WHAT THE TASK REQUIRES
Reproduce exactly the lines below from the one containing "PBEsol (our DFT code) |" through the one containing "One run is the", including both, and nothing else.

Stored data:

BEGIN

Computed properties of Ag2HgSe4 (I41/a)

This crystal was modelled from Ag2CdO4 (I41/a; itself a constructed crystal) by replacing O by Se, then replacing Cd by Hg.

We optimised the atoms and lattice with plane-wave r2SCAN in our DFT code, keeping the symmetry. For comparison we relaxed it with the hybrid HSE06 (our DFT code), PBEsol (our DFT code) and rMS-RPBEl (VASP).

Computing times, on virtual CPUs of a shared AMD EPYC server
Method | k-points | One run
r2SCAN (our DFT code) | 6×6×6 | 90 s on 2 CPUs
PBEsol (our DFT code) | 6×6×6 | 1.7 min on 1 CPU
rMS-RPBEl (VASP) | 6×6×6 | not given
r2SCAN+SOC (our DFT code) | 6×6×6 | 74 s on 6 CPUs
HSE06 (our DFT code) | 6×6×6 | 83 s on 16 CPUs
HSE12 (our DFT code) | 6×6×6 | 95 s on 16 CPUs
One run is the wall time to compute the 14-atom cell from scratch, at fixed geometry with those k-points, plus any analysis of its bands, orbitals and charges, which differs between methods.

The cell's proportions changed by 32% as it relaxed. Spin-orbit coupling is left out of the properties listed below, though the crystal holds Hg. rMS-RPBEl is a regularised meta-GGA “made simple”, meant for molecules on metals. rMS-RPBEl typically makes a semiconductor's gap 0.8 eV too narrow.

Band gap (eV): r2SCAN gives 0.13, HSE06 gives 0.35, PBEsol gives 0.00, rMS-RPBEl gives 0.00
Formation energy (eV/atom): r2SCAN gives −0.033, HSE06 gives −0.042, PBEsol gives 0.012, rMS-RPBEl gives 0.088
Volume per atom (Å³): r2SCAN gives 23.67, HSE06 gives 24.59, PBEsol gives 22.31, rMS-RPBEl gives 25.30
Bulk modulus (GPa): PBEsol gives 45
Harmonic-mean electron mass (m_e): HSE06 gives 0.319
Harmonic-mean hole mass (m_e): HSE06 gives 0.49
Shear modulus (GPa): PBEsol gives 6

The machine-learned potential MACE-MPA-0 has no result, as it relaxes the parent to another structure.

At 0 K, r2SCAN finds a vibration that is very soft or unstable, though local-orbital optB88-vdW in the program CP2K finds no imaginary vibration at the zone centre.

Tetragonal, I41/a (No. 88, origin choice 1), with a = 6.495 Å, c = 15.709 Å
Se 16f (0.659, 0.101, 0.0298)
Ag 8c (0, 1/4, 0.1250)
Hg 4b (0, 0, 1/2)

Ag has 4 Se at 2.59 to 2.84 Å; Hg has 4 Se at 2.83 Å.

END

OUTPUT OF THE EXERCISE
PBEsol (our DFT code) | 6×6×6 | 1.7 min on 1 CPU
rMS-RPBEl (VASP) | 6×6×6 | not given
r2SCAN+SOC (our DFT code) | 6×6×6 | 74 s on 6 CPUs
HSE06 (our DFT code) | 6×6×6 | 83 s on 16 CPUs
HSE12 (our DFT code) | 6×6×6 | 95 s on 16 CPUs
One run is the wall time to compute the 14-atom cell from scratch, at fixed geometry with those k-points, plus any analysis of its bands, orbitals and charges, which differs between methods.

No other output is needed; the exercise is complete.